### Aim of the task:
Return exactly those lines of the material below that fall between the line holding "heterojunction on Si₀.₆₅₆₂₅Ge₀.₃₄₃₇₅(001);" and the line holding "In₀.₅Ga₀.₅As/Cd₀.₃₇₅Mg₀.₆₂₅S₀.₃₁₂₅Se₀.₆₈₇₅ heterojunction on", inclusive.

### Given information:
gallium arsenide/In₀.₀₆₂₅Al₀.₃₇₅Ga₀.₅₆₂₅As heterojunction on AlP(001); ML-HSE06 with spin–orbit coupling (remark: this method failed a lab check); conduction band offset (second layer relative to the first layer): -0.04 eV
In₀.₁₈₇₅Al₀.₁₂₅Ga₀.₆₈₇₅As/In₀.₃₇₅Al₀.₆₂₅P heterojunction on GaAs(001); ML-HSE06 with spin–orbit coupling (remark: this method failed a lab check); conduction band offset (second layer relative to the first layer): 0.10 eV
In₀.₃₇₅Ga₀.₆₂₅As/GaAs₀.₈₁₂₅P₀.₁₈₇₅ heterojunction on AlAs₀.₃₁₂₅Sb₀.₆₈₇₅(001); ML-HSE06 with spin–orbit coupling (remark: this method failed a lab check); conduction band offset (second layer relative to the first layer): 0.26 eV
Si0.34375Ge0.65625/Zn0.9375Cd0.0625Se on GaAs0.9375P0.0625(001); ML-HSE06 with spin–orbit coupling (remark: this method failed a lab check); conduction band offset (second layer relative to the first layer): 0.04 eV
In₀.₈₁₂₅Al₀.₁₈₇₅As/In₀.₄₃₇₅Al₀.₁₂₅Ga₀.₄₃₇₅As heterojunction on In₀.₃₇₅Al₀.₆₂₅As(001); ML-HSE06 with spin–orbit coupling (remark: this method failed a lab check); conduction band offset (second layer relative to the first layer): 0.09 eV
AlAs/GaAs0.8125Sb0.1875 on In0.5625Ga0.4375P(110); ML-HSE06 with spin–orbit coupling (remark: this method failed a lab check); conduction band offset (second layer relative to the first layer): -0.13 eV
In₀.₁₈₇₅Ga₀.₈₁₂₅As₀.₂₅P₀.₅₆₂₅Sb₀.₁₈₇₅/Al₀.₁₈₇₅Ga₀.₈₁₂₅As₀.₁₂₅P₀.₈₇₅ heterojunction on InP(001); ML-HSE06 with spin–orbit coupling (remark: this method failed a lab check); conduction band offset (second layer relative to the first layer): -0.03 eV
Al₀.₃₁₂₅Ga₀.₆₈₇₅As/AlAs₀.₅Sb₀.₅ heterojunction on In₀.₅₆₂₅Al₀.₄₃₇₅As(001); ML-HSE06 with spin–orbit coupling (remark: this method failed a lab check); conduction band offset (second layer relative to the first layer): 0.42 eV
Si₀.₁₂₅Ge₀.₈₇₅/Al₀.₂₅Ga₀.₇₅P heterojunction on Si₀.₂₅Ge₀.₇₅(001); ML-HSE06 with spin–orbit coupling (remark: this method failed a lab check); conduction band offset (second layer relative to the first layer): -0.17 eV
In₀.₂₅Ga₀.₇₅As₀.₆₂₅Sb₀.₃₇₅/GaAs₀.₆₈₇₅P₀.₃₁₂₅ heterojunction on GaAs(001); ML-HSE06 with spin–orbit coupling (remark: this method failed a lab check); conduction band offset (second layer relative to the first layer): 0.23 eV
In0.5625Ga0.4375As/Al0.5Ga0.5As0.75P0.25 on Si0.90625Ge0.09375(001); ML-HSE06 with spin–orbit coupling (remark: this method failed a lab check); conduction band offset (second layer relative to the first layer): 0.48 eV
gallium antimonide/Cd₀.₁₈₇₅Mg₀.₈₁₂₅S₀.₂₅Se₀.₇₅ heterojunction on InAs(001); ML-HSE06 with spin–orbit coupling (remark: this method failed a lab check); conduction band offset (second layer relative to the first layer): 0.05 eV
Al₀.₇₅Ga₀.₂₅N/In₀.₁₂₅Al₀.₆₂₅Ga₀.₂₅N heterojunction on AlN(0001); ML-HSE06 with spin–orbit coupling (remark: this method failed a lab check); conduction band offset (second layer relative to the first layer): -0.73 eV
aluminum phosphide/Al₀.₅Ga₀.₅As heterojunction on In₀.₂₃₂Ga₀.₇₆₈As(001); ML-HSE06 with spin–orbit coupling (remark: this method failed a lab check); conduction band offset (second layer relative to the first layer): 0.65 eV
GaP₀.₆₈₇₅Sb₀.₃₁₂₅/In₀.₃₁₂₅Ga₀.₆₈₇₅P₀.₉₃₇₅Sb₀.₀₆₂₅ heterojunction on Ge(110); ML-HSE06 with spin–orbit coupling (remark: this method failed a lab check); conduction band offset (second layer relative to the first layer): -0.11 eV
In₀.₄₃₇₅Ga₀.₅₆₂₅As/In₀.₆₂₅Ga₀.₃₇₅As₀.₁₈₇₅P₀.₈₁₂₅ heterojunction on Si₀.₆₅₆₂₅Ge₀.₃₄₃₇₅(001); ML-HSE06 with spin–orbit coupling (remark: this method failed a lab check); conduction band offset (second layer relative to the first layer): 0.26 eV
In₀.₅Ga₀.₅As/Cd₀.₃₇₅Mg₀.₆₂₅S₀.₃₁₂₅Se₀.₆₈₇₅ heterojunction on InP(001); ML-HSE06 with spin–orbit coupling (remark: this method failed a lab check); conduction band offset (second layer relative to the first layer): 0.58 eV
Hg₀.₃₁₂₅Cd₀.₆₈₇₅S/In₀.₃₁₂₅Al₀.₆₈₇₅As₀.₈₁₂₅Sb₀.₁₈₇₅ heterojunction on InP(110); ML-HSE06 with spin–orbit coupling (remark: this method failed a lab check); conduction band offset (second layer relative to the first layer): 1.09 eV
In₀.₄₃₇₅Al₀.₅₆₂₅As₀.₂₅Sb₀.₇₅/gallium antimonide heterojunction on In₀.₇₇Ga₀.₂₃As(001); ML-HSE06 with spin–orbit coupling (remark: this method failed a lab check); conduction band offset (second layer relative to the first layer): -0.10 eV
GaAs₀.₅₆₂₅Sb₀.₄₃₇₅/In₀.₂₅Al₀.₇₅As₀.₂₅P₀.₇₅ heterojunction on In₀.₃₁₂₅Ga₀.₆₈₇₅As(001); ML-HSE06 with spin–orbit coupling (remark: this method failed a lab check); conduction band offset (second layer relative to the first layer): -0.04 eV
gallium arsenide/Si₀.₁₈₇₅Ge₀.₈₁₂₅ heterojunction on Si₀.₆₈₇₅Ge₀.₃₁₂₅(001); ML-HSE06 with spin–orbit coupling (remark: this method failed a lab check); conduction band offset (second layer relative to the first layer): -0.03 eV
In₀.₃₁₂₅Ga₀.₆₈₇₅P/zinc selenide heterojunction on GaAs(001); ML-HSE06 with spin–orbit coupling (remark: this method failed a lab check); conduction band offset (second layer relative to the first layer): -0.13 eV
Al₀.₅₆₂₅Ga₀.₄₃₇₅As₀.₄₃₇₅P₀.₅₆₂₅/aluminum arsenide heterojunction on GaAs(001); ML-HSE06 with spin–orbit coupling (remark: this method failed a lab check); conduction band offset (second layer relative to the first layer): 0.04 eV
gallium arsenide/Cd₀.₄₃₇₅Mg₀.₅₆₂₅S heterojunction on InP(001); ML-HSE06 with spin–orbit coupling (remark: this method failed a lab check); conduction band offset (second layer relative to the first layer): 0.34 eV
In₀.₃₁₂₅Al₀.₆₈₇₅As₀.₅₆₂₅P₀.₄₃₇₅/AlAs₀.₆₈₇₅P₀.₃₁₂₅ heterojunction on GaAs₀.₁₈₇₅P₀.₈₁₂₅(001); ML-HSE06 with spin–orbit coupling (remark: this method failed a lab check); conduction band offset (second layer relative to the first layer): -0.06 eV
silicon/Si₀.₃₄₃₇₅Ge₀.₆₅₆₂₅ heterojunction on Si₀.₅₆₂₅Ge₀.₄₃₇₅(001); ML-HSE06 with spin–orbit coupling (remark: this method failed a lab check); conduction band offset (second layer relative to the first layer): 0.52 eV
GaAs₀.₁₂₅Sb₀.₈₇₅/In₀.₆₈₇₅Ga₀.₃₁₂₅P₀.₅Sb₀.₅ heterojunction on GaSb(001); ML-HSE06 with spin–orbit coupling (remark: this method failed a lab check); conduction band offset (second layer relative to the first layer): -0.17 eV
Al₀.₂₅Ga₀.₇₅N/In₀.₁₈₇₅Al₀.₅₆₂₅Ga₀.₂₅N heterojunction on Al₀.₀₆₂₅Ga₀.₉₃₇₅N(0001); ML-HSE06 with spin–orbit coupling (remark: this method failed a lab check); conduction band offset (second layer relative to the first layer): -0.21 eV
In0.5Ga0.5As0.9375P0.0625/Al0.5625Ga0.4375As on GaAs(001); ML-HSE06 with spin–orbit coupling (remark: this method failed a lab check); conduction band offset (second layer relative to the first layer): 0.68 eV
GaAs₀.₃₁₂₅Sb₀.₆₈₇₅/Cd₀.₃₇₅Mg₀.₆₂₅S₀.₀₆₂₅Se₀.₉₃₇₅ heterojunction on InP(110); ML-HSE06 with spin–orbit coupling (remark: this method failed a lab check); conduction band offset (second layer relative to the first layer): -0.09 eV
InAs₀.₆₈₇₅P₀.₃₁₂₅/Zn₀.₅Mg₀.₅Se heterojunction on InP(001); ML-HSE06 with spin–orbit coupling (remark: this method failed a lab check); conduction band offset (second layer relative to the first layer): 0.86 eV
Al0.875Ga0.125As0.0625Sb0.9375/GaAs0.75Sb0.25 on InP(001); ML-HSE06 with spin–orbit coupling (remark: this method failed a lab check); conduction band offset (second layer relative to the first layer): -0.59 eV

### Response to the task:
In₀.₄₃₇₅Ga₀.₅₆₂₅As/In₀.₆₂₅Ga₀.₃₇₅As₀.₁₈₇₅P₀.₈₁₂₅ heterojunction on Si₀.₆₅₆₂₅Ge₀.₃₄₃₇₅(001); ML-HSE06 with spin–orbit coupling (remark: this method failed a lab check); conduction band offset (second layer relative to the first layer): 0.26 eV
In₀.₅Ga₀.₅As/Cd₀.₃₇₅Mg₀.₆₂₅S₀.₃₁₂₅Se₀.₆₈₇₅ heterojunction on InP(001); ML-HSE06 with spin–orbit coupling (remark: this method failed a lab check); conduction band offset (second layer relative to the first layer): 0.58 eV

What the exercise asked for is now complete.